§ WORK ITEM
All that should come back is the lines of the data below from the one containing "Hf 9.03 10.638 14.339" to the one containing "Hf 6.21 3.39 17.269", inclusive, exactly as they stand.
Start of DATASET RECORDS
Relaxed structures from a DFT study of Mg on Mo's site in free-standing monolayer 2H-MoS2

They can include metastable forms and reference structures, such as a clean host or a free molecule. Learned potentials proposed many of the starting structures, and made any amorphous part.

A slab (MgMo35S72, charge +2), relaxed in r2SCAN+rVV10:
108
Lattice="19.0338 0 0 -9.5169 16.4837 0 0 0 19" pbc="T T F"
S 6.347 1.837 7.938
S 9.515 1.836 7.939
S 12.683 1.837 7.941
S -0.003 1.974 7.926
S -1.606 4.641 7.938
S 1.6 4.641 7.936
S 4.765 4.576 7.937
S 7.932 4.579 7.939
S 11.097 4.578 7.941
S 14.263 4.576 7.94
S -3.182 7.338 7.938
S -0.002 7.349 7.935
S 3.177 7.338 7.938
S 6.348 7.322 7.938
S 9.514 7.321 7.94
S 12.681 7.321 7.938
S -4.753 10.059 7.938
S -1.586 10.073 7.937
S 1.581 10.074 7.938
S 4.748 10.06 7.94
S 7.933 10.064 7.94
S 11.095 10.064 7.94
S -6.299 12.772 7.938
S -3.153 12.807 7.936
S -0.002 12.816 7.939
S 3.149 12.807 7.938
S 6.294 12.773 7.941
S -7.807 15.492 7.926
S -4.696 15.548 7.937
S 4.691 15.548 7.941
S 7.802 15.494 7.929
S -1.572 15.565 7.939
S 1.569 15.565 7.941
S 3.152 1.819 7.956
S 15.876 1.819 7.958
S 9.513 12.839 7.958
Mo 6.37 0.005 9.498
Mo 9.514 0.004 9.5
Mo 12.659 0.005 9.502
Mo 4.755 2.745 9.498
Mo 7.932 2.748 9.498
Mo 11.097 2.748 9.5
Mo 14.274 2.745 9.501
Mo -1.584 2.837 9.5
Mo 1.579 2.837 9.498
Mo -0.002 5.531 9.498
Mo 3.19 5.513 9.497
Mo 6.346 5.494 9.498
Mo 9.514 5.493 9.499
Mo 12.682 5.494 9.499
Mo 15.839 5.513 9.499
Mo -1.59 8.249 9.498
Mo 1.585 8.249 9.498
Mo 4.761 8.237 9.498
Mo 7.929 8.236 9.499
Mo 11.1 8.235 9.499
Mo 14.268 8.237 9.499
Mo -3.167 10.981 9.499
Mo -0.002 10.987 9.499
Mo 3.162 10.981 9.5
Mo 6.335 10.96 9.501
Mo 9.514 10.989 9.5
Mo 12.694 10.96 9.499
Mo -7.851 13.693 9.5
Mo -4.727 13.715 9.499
End of DATASET RECORDS
Start of DATASET RECORDS
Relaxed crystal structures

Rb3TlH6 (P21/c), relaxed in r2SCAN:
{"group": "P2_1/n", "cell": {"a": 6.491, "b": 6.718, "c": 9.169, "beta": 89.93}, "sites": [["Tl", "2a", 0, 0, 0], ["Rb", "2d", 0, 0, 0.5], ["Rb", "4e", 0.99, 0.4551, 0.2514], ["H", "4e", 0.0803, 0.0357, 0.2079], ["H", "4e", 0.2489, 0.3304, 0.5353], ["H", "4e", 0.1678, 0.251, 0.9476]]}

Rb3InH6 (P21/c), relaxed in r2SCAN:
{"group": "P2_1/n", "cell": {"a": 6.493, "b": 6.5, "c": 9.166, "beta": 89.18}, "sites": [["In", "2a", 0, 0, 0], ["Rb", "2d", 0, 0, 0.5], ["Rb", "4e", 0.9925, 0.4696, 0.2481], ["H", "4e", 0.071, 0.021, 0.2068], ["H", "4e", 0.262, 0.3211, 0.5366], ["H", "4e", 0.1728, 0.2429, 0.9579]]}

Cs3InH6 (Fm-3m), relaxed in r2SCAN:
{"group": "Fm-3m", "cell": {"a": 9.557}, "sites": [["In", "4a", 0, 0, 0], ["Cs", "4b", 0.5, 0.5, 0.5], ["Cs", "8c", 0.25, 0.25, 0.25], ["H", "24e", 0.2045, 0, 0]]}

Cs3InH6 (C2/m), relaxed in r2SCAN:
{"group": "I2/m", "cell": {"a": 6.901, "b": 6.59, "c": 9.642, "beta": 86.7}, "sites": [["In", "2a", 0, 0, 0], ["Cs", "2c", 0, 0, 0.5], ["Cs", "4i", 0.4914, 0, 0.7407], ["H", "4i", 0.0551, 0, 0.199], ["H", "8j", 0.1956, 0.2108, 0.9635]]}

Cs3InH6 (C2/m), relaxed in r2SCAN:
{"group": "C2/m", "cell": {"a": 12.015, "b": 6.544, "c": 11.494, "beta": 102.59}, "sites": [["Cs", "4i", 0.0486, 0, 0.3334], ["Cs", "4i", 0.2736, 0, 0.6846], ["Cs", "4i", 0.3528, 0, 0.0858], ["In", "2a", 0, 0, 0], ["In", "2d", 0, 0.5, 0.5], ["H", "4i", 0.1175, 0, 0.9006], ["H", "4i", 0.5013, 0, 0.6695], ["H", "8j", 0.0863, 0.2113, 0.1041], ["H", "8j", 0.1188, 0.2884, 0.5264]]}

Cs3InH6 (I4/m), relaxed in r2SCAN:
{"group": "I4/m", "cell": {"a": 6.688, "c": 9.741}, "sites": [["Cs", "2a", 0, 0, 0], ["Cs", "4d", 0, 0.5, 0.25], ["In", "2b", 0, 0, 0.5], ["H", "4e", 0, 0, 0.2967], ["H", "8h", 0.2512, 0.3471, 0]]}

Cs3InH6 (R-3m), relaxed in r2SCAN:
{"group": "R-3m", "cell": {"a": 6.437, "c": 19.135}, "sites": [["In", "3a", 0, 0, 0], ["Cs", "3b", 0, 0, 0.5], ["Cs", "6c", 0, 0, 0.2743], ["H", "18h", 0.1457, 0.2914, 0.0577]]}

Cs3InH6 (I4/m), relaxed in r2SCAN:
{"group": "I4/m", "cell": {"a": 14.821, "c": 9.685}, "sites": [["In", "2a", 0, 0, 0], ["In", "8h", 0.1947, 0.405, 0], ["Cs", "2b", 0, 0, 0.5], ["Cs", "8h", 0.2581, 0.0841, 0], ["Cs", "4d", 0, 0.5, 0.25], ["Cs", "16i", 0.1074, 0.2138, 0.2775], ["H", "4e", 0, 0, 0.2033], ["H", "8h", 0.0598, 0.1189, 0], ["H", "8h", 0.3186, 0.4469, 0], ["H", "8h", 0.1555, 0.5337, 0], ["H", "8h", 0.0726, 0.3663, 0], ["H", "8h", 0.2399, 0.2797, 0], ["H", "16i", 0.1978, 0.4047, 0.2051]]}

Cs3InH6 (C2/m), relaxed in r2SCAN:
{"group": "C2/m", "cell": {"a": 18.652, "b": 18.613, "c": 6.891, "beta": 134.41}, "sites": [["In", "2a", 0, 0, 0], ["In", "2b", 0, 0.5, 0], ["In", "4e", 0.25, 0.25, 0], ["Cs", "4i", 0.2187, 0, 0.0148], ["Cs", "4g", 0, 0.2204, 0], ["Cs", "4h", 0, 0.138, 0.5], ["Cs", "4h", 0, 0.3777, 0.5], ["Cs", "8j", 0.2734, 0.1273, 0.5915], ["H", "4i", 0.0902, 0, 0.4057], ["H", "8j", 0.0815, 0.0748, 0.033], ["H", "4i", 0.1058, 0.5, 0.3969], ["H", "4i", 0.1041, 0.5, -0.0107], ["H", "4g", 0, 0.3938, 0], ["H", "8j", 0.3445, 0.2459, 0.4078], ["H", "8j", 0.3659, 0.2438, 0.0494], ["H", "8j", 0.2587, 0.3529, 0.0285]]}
End of DATASET RECORDS
Start of DATASET RECORDS
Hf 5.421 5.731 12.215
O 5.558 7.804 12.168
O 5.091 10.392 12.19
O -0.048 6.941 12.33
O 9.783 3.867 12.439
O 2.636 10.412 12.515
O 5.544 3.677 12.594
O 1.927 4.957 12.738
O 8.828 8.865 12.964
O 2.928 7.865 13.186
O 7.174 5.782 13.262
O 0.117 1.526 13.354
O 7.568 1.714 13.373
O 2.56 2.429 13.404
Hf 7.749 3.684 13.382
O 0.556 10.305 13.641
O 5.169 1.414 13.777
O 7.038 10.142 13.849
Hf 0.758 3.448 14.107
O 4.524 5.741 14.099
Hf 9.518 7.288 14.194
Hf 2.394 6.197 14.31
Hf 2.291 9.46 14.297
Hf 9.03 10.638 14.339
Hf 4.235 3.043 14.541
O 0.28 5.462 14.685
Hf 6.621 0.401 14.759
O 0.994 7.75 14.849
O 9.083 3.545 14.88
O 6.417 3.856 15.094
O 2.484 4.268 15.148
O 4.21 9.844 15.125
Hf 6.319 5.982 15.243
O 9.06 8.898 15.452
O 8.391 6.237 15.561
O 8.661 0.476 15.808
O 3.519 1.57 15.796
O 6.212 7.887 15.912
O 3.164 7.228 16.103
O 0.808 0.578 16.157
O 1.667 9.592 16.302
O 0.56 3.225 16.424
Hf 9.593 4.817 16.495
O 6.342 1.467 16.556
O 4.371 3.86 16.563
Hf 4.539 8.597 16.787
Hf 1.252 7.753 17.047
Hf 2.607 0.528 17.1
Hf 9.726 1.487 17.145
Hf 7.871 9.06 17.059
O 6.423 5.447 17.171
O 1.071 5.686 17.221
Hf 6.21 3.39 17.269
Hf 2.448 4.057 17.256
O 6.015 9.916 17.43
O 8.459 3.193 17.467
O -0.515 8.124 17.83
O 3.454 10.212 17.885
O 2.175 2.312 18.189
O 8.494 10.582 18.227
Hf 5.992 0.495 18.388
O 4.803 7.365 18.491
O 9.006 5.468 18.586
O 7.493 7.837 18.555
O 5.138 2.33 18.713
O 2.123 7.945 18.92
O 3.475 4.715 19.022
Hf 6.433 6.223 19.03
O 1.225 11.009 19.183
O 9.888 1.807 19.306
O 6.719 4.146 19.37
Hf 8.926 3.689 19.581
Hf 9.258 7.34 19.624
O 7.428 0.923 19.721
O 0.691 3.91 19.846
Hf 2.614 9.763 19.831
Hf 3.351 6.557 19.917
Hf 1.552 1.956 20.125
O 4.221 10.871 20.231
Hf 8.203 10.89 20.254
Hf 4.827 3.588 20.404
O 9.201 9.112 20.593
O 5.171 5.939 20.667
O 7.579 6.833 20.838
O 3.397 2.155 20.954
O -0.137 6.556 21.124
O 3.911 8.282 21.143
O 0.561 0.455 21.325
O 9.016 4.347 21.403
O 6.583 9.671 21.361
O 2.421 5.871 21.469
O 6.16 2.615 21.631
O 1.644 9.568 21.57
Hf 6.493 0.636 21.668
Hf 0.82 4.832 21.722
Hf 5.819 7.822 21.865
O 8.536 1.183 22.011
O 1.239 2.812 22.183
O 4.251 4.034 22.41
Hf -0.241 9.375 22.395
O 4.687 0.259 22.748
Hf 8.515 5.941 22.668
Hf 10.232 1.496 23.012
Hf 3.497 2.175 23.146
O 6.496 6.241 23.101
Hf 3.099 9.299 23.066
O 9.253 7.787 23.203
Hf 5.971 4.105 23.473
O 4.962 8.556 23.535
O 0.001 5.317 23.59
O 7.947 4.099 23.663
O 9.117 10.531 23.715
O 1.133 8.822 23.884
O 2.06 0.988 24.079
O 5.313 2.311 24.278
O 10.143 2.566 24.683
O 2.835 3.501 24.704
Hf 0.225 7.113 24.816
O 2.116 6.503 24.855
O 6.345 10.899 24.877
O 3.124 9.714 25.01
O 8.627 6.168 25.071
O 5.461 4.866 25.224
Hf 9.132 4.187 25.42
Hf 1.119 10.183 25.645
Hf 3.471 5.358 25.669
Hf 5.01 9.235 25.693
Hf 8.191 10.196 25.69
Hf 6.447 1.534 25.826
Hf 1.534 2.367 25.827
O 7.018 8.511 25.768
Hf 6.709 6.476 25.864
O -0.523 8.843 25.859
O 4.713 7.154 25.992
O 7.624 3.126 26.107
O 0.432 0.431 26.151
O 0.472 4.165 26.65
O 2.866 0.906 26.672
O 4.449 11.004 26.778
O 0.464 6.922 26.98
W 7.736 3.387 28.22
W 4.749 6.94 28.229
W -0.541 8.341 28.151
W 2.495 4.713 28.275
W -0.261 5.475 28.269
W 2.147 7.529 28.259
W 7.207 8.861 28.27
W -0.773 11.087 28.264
End of DATASET RECORDS
§ ANSWER
Hf 9.03 10.638 14.339
Hf 4.235 3.043 14.541
O 0.28 5.462 14.685
Hf 6.621 0.401 14.759
O 0.994 7.75 14.849
O 9.083 3.545 14.88
O 6.417 3.856 15.094
O 2.484 4.268 15.148
O 4.21 9.844 15.125
Hf 6.319 5.982 15.243
O 9.06 8.898 15.452
O 8.391 6.237 15.561
O 8.661 0.476 15.808
O 3.519 1.57 15.796
O 6.212 7.887 15.912
O 3.164 7.228 16.103
O 0.808 0.578 16.157
O 1.667 9.592 16.302
O 0.56 3.225 16.424
Hf 9.593 4.817 16.495
O 6.342 1.467 16.556
O 4.371 3.86 16.563
Hf 4.539 8.597 16.787
Hf 1.252 7.753 17.047
Hf 2.607 0.528 17.1
Hf 9.726 1.487 17.145
Hf 7.871 9.06 17.059
O 6.423 5.447 17.171
O 1.071 5.686 17.221
Hf 6.21 3.39 17.269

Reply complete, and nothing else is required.